Once you find a line containing the word "slab" in the entries below, copy it.

Segment Start: MATERIAL SHOWN

Relaxed surfaces of CsAlAs2S4Se (P1)

Miller indices refer to the conventional cell with roughly a = 6.5 Å, b = 6.9 Å, c = 6.3 Å, alpha = 106.6°, beta = 93.8°, gamma = 103.9°. A slab's termination, or an adsorbate's site, needn't be the most stable one. Unless it was free, the lattice is the bulk crystal's, which may come from another functional.

A (11-1) slab (3 Al, 6 As, 3 Cs, 12 S and 3 Se atoms), relaxed in r2SCAN with the first 11 atoms held:
27
Lattice="7.8507 0 0 -1.7191 8.6078 0 0 0 27.5377" pbc="T T F"
S 2.859 7.845 11.621
As 3.073 0.867 12.053
Se 5.128 5.055 12.11
S 7.403 2.111 12.655
S -0.149 7.971 12.929
Al 5.568 3.157 13.48
Cs 1.557 4.861 13.57
As 7.606 0.276 13.945
S 3.896 1.723 13.968
S 6.195 4.052 15.484
As 4.691 5.683 15.917
As 0.607 4.625 8.254
Se 0.575 7.05 8.276
S 6.452 3.636 8.564
S 4.204 6.092 8.808
Cs 7.537 0.402 9.689
As 4.635 4.183 9.877
Al 2.259 6.525 9.877
S 1.457 4.449 10.33
S 1.155 6.953 15.857
Se 0.661 1.357 15.96
Al -0.408 7.967 17.109
S 3.238 4.581 17.317
Cs 5.027 1.116 17.408
As 1.225 5.683 17.691
S 5.696 6.657 17.679
S 0.907 7.636 18.966

A (01-1) slab (6 Al, 12 As, 6 Cs, 24 S and 6 Se atoms), relaxed in r2SCAN with the first 24 atoms held:
54
Lattice="7.8507 0 0 3.2349 12.3475 0 0 0 32.5397" pbc="T T F"
As 7.606 2.848 12.612
As 9.223 9.021 12.612
Se 8.465 4.886 13.577
Se 10.082 11.06 13.577
Cs 4.894 5.649 14.837
Cs 6.511 11.822 14.837
S 2.889 2.931 15.844
Al 8.904 4.264 15.832
S 4.506 9.104 15.844
Al 10.522 10.437 15.832
As 6.41 1.584 16.153
As 8.027 7.758 16.153
S 0.064 0.042 16.836
S 1.681 6.216 16.836
S 7.233 3.45 17.111
S 8.85 9.624 17.111
S 4.907 0.96 17.777
S 6.525 7.133 17.777
As 3.092 2.307 17.998
As 4.709 8.481 17.998
Se 3.951 4.346 18.963
Se 5.568 10.52 18.963
Cs 8.23 5.108 20.223
Cs 9.848 11.282 20.223
Se 6.135 11.979 8.925
Cs 7.26 0.226 9.369
Cs 9.456 6.189 9.7
S 5.872 6.934 10.041
S 7.286 3.634 10.449
S 8.966 9.692 10.451
As 3.093 1.769 10.598
As 4.557 8.747 10.772
Al 7.155 11.045 10.794
Al 5.512 4.918 10.855
S 3.746 4.16 11.715
S 4.624 0.638 11.777
S 1.386 1.34 12.142
S 5.874 9.799 12.204
S 3.245 7.691 12.281
S 6.27 2.598 21.163
Al 4.373 3.807 21.275
Al 5.899 9.758 21.306
S 7.591 8.236 21.43
As 1.861 1.034 21.702
As 3.049 7.228 21.967
S 4.771 5.79 22.33
S 6.521 11.707 22.3
S 4.023 9.209 22.397
S 2.874 2.818 22.575
As 6.782 2.737 23.364
S 0.379 0.996 23.478
As 7.602 7.231 23.54
Se 8.254 4.803 23.571
S 9.8 7.453 23.989

A (010) slab (2 Al, 4 As, 2 Cs, 8 S and 2 Se atoms), relaxed in r2SCAN with the first 7 atoms held:
18
Lattice="6.3821 0 0 0.3229 6.351 0 0 0 28.0753" pbc="T T F"
S 1.471 2.214 11.85
S 3.189 5.627 12.906
Cs 4.716 2.406 13.444
S 6.573 5.334 14.631
As 2.204 6.318 14.865
S 3.315 4.761 16.069
Al 5.362 5.671 16.505
S 2.324 3.272 8.337
S 5.458 2.347 8.974
As 3.959 3.719 9.694
Al 0.814 3.385 10.015
Se 6.507 5.531 10.782
As 2.007 0.179 11.023
Se 4.561 1.519 17.228
As 0.439 2.477 17.525
S 6.153 4.542 18.27
S 1.272 1.702 19.339
Cs 2.942 4.855 19.653

A (010) slab (2 Al, 4 As, 2 Cs, 8 S and 2 Se atoms), relaxed in r2SCAN with the first 7 atoms held:
18
Lattice="6.3821 0 0 0.3229 6.351 0 0 0 28.0753" pbc="T T F"
S 1.471 2.214 11.85
S 3.189 5.627 12.906
Cs 4.716 2.406 13.444
S 6.573 5.334 14.631
As 2.204 6.318 14.865
S 3.315 4.761 16.069
Al 5.362 5.671 16.505
S 2.303 3.266 8.328
S 5.432 2.334 9.008
As 3.946 3.754 9.664
Al 0.804 3.382 10.018
Se 6.505 5.527 10.792
As 2.003 0.179 11.024
Se 4.562 1.527 17.216
As 0.436 2.467 17.606
S 6.148 4.557 18.282
S 1.161 1.728 19.48
Cs 2.929 4.884 19.668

Segment End: MATERIAL SHOWN

SOLUTION:
Miller indices refer to the conventional cell with roughly a = 6.5 Å, b = 6.9 Å, c = 6.3 Å, alpha = 106.6°, beta = 93.8°, gamma = 103.9°. A slab's termination, or an adsorbate's site, needn't be the most stable one. Unless it was free, the lattice is the bulk crystal's, which may come from another functional.
A (11-1) slab (3 Al, 6 As, 3 Cs, 12 S and 3 Se atoms), relaxed in r2SCAN with the first 11 atoms held:
A (01-1) slab (6 Al, 12 As, 6 Cs, 24 S and 6 Se atoms), relaxed in r2SCAN with the first 24 atoms held:
A (010) slab (2 Al, 4 As, 2 Cs, 8 S and 2 Se atoms), relaxed in r2SCAN with the first 7 atoms held:
A (010) slab (2 Al, 4 As, 2 Cs, 8 S and 2 Se atoms), relaxed in r2SCAN with the first 7 atoms held:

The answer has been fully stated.